- WHAT YOU NEED TO DO:
An exact repetition of the records is required. Leave nothing out.

- DATA UNDER STUDY:
Calculated properties

| crystal | case | method | remark | result |
|---|---|---|---|---|
| CH3CH2OH adsorbed on Ru(0001) precovered with 1.9 (Cp) per nm² | 1.59 nm² cell | rev-vdW-DF2 | - | adsorbate net charge from Bader charge analysis -0.04 e; adsorption-induced work function change -0.25 eV; maximum harmonic vibrational wavenumber of the adsorbate 3279 1/cm |
| cleavage of the Al(SiH3)Cl–Cl bond in gas-phase Al(SiH3)Cl2 | - | r2SCAN-D4//ωB97X-D3(BJ) | not checked against measurements | bond dissociation energy at 0 K 4.92 eV |
| amorphous phase of SiO2 | one H2 molecule, at the saddle point of the hop through one cell's limiting aperture, a ring window of 9 Si and 9 O atoms, centered 2.25 Å from the closest atom of the undeformed glass, nearest contact H–O 2.18 Å | r2SCAN+rVV10 | a learned potential made the glass | rigid-host harmonic ω_max of the guest 4460 1/cm; harmonic wavenumber ν̃ of the 2nd highest guest mode in a rigid glass matrix 740 1/cm; 3rd highest harmonic vibrational wavenumber of the guest in the rigid glass 490 1/cm; harmonic vibrational frequency of the guest's 4th highest mode with the glass atoms frozen 370 1/cm; harmonic vibrational frequency of the guest's 5th highest mode with the glass atoms frozen 190 1/cm |
| gas-phase dissociative electron attachment e⁻ + nBuNH2 → nBu + NH2⁻ | parent molecule: butylamine | r2SCAN-D4//ωB97X-D3(BJ) | not checked against measurements | thermodynamic energy threshold E_thr at 0 K 2.72 eV |
| GaN:Mg,Ta (25 and 12.5 cat%, respectively), layered hexagonal structure with the layers fixed flat | zero stress, one Ga30Mg12Ta6N48 special quasirandom structure (SQS) | DFT-LDA | not checked against measurements | total energy relative to the wurtzite structure 195.3 meV per formula unit |
| an isolated pair of neutral Ga and Xe atoms | lowest electronic state found, relative to the separate atoms | scalar-relativistic CCSD(T) | not checked against measurements | pair interaction energy at an interatomic distance of 0.7 Å 805.2 eV; pair interaction energy at an interatomic distance of 0.8 Å 490.5 eV; pair interaction energy at an interatomic distance of 0.9 Å 301.2 eV; pair interaction energy at an interatomic distance of 1 Å 190.1 eV; pair interaction energy at an interatomic distance of 1.1 Å 124.3 eV; pair interaction energy at an interatomic distance of 1.2 Å 83.81 eV |
| bare NiAl(110) | reacted SiMe2Cl2 (split into C2H6ClSi (on Al and Ni) and Cl (on Al and Ni)), coverage 1.08 per nm² | r2SCAN on r2SCAN+rVV10 geometries | other products may be lower | surface work function in the presence of the adsorbate 4.47 eV |
| the gas-phase reaction HfI4 → HfI3 + I | - | a collision-limit estimate on ωB97M(2)//PBE0-D3(BJ) with Lindemann falloff | not checked against measurements | log₁₀ kub (s⁻¹), upper bound at T = 300 °C and p(N2) = 100 Pa -16.1 |
| interstitial H in non-crystalline In-Ga oxide of metal ratio In:Ga = 1:1 | averaged over sites | HISS | a learned potential made the glass; not checked against measurements; some of its traps are shallow in r2SCAN, and may ionise in a larger cell | energy of a hydroxyl with two nearby trapped electrons relative to the hydride in charge state -1 -0.26 eV |
| molybdenum–lanthanum neutral-atom pair in isolation | lowest state found, E_int/Vnn, with Vnn the nuclear repulsion energy | scalar-relativistic r2SCAN | not checked against measurements | screening function of the repulsive pair potential at 0.35 Å 0.0898; screening function of the repulsive pair potential at 0.4 Å 0.0707; screening function of the repulsive pair potential at 0.45 Å 0.0572; screening function of the repulsive pair potential at 0.5 Å 0.0470; screening function of the repulsive pair potential at 0.6 Å 0.0320; screening function of the repulsive pair potential at 0.7 Å 0.0215 |
| Si(110), with one F on each top Si atom | etch step (*Si)(*SiF)2SiF + F(g) → (*SiF)2SiF2 + *Si• (F• breaking the Si-Si back bond), 1.25 nm² cell | RPBE//r2SCAN+rVV10 | not checked against measurements | energy of the product relative to the separated reactants -3.21 eV |
| amorphous InGaZnO4 of low density (5.24 g/cm³) | O atom (neighbours Ga at 1.85 Å (which has 4 O), In at 2.07 Å (5 O), Zn at 2.07 Å (5 O)), defect-free, quenched sample 2 | HSE06 ΔSCF on r2SCAN geometries | not checked against measurements; a learned potential made the glass | ΔBE(O 1s) relative to the O mean in the defect-free film -0.31 eV |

- EXPECTED ANSWER:
Calculated properties

| crystal | case | method | remark | result |
|---|---|---|---|---|
| CH3CH2OH adsorbed on Ru(0001) precovered with 1.9 (Cp) per nm² | 1.59 nm² cell | rev-vdW-DF2 | - | adsorbate net charge from Bader charge analysis -0.04 e; adsorption-induced work function change -0.25 eV; maximum harmonic vibrational wavenumber of the adsorbate 3279 1/cm |
| cleavage of the Al(SiH3)Cl–Cl bond in gas-phase Al(SiH3)Cl2 | - | r2SCAN-D4//ωB97X-D3(BJ) | not checked against measurements | bond dissociation energy at 0 K 4.92 eV |
| amorphous phase of SiO2 | one H2 molecule, at the saddle point of the hop through one cell's limiting aperture, a ring window of 9 Si and 9 O atoms, centered 2.25 Å from the closest atom of the undeformed glass, nearest contact H–O 2.18 Å | r2SCAN+rVV10 | a learned potential made the glass | rigid-host harmonic ω_max of the guest 4460 1/cm; harmonic wavenumber ν̃ of the 2nd highest guest mode in a rigid glass matrix 740 1/cm; 3rd highest harmonic vibrational wavenumber of the guest in the rigid glass 490 1/cm; harmonic vibrational frequency of the guest's 4th highest mode with the glass atoms frozen 370 1/cm; harmonic vibrational frequency of the guest's 5th highest mode with the glass atoms frozen 190 1/cm |
| gas-phase dissociative electron attachment e⁻ + nBuNH2 → nBu + NH2⁻ | parent molecule: butylamine | r2SCAN-D4//ωB97X-D3(BJ) | not checked against measurements | thermodynamic energy threshold E_thr at 0 K 2.72 eV |
| GaN:Mg,Ta (25 and 12.5 cat%, respectively), layered hexagonal structure with the layers fixed flat | zero stress, one Ga30Mg12Ta6N48 special quasirandom structure (SQS) | DFT-LDA | not checked against measurements | total energy relative to the wurtzite structure 195.3 meV per formula unit |
| an isolated pair of neutral Ga and Xe atoms | lowest electronic state found, relative to the separate atoms | scalar-relativistic CCSD(T) | not checked against measurements | pair interaction energy at an interatomic distance of 0.7 Å 805.2 eV; pair interaction energy at an interatomic distance of 0.8 Å 490.5 eV; pair interaction energy at an interatomic distance of 0.9 Å 301.2 eV; pair interaction energy at an interatomic distance of 1 Å 190.1 eV; pair interaction energy at an interatomic distance of 1.1 Å 124.3 eV; pair interaction energy at an interatomic distance of 1.2 Å 83.81 eV |
| bare NiAl(110) | reacted SiMe2Cl2 (split into C2H6ClSi (on Al and Ni) and Cl (on Al and Ni)), coverage 1.08 per nm² | r2SCAN on r2SCAN+rVV10 geometries | other products may be lower | surface work function in the presence of the adsorbate 4.47 eV |
| the gas-phase reaction HfI4 → HfI3 + I | - | a collision-limit estimate on ωB97M(2)//PBE0-D3(BJ) with Lindemann falloff | not checked against measurements | log₁₀ kub (s⁻¹), upper bound at T = 300 °C and p(N2) = 100 Pa -16.1 |
| interstitial H in non-crystalline In-Ga oxide of metal ratio In:Ga = 1:1 | averaged over sites | HISS | a learned potential made the glass; not checked against measurements; some of its traps are shallow in r2SCAN, and may ionise in a larger cell | energy of a hydroxyl with two nearby trapped electrons relative to the hydride in charge state -1 -0.26 eV |
| molybdenum–lanthanum neutral-atom pair in isolation | lowest state found, E_int/Vnn, with Vnn the nuclear repulsion energy | scalar-relativistic r2SCAN | not checked against measurements | screening function of the repulsive pair potential at 0.35 Å 0.0898; screening function of the repulsive pair potential at 0.4 Å 0.0707; screening function of the repulsive pair potential at 0.45 Å 0.0572; screening function of the repulsive pair potential at 0.5 Å 0.0470; screening function of the repulsive pair potential at 0.6 Å 0.0320; screening function of the repulsive pair potential at 0.7 Å 0.0215 |
| Si(110), with one F on each top Si atom | etch step (*Si)(*SiF)2SiF + F(g) → (*SiF)2SiF2 + *Si• (F• breaking the Si-Si back bond), 1.25 nm² cell | RPBE//r2SCAN+rVV10 | not checked against measurements | energy of the product relative to the separated reactants -3.21 eV |
| amorphous InGaZnO4 of low density (5.24 g/cm³) | O atom (neighbours Ga at 1.85 Å (which has 4 O), In at 2.07 Å (5 O), Zn at 2.07 Å (5 O)), defect-free, quenched sample 2 | HSE06 ΔSCF on r2SCAN geometries | not checked against measurements; a learned potential made the glass | ΔBE(O 1s) relative to the O mean in the defect-free film -0.31 eV |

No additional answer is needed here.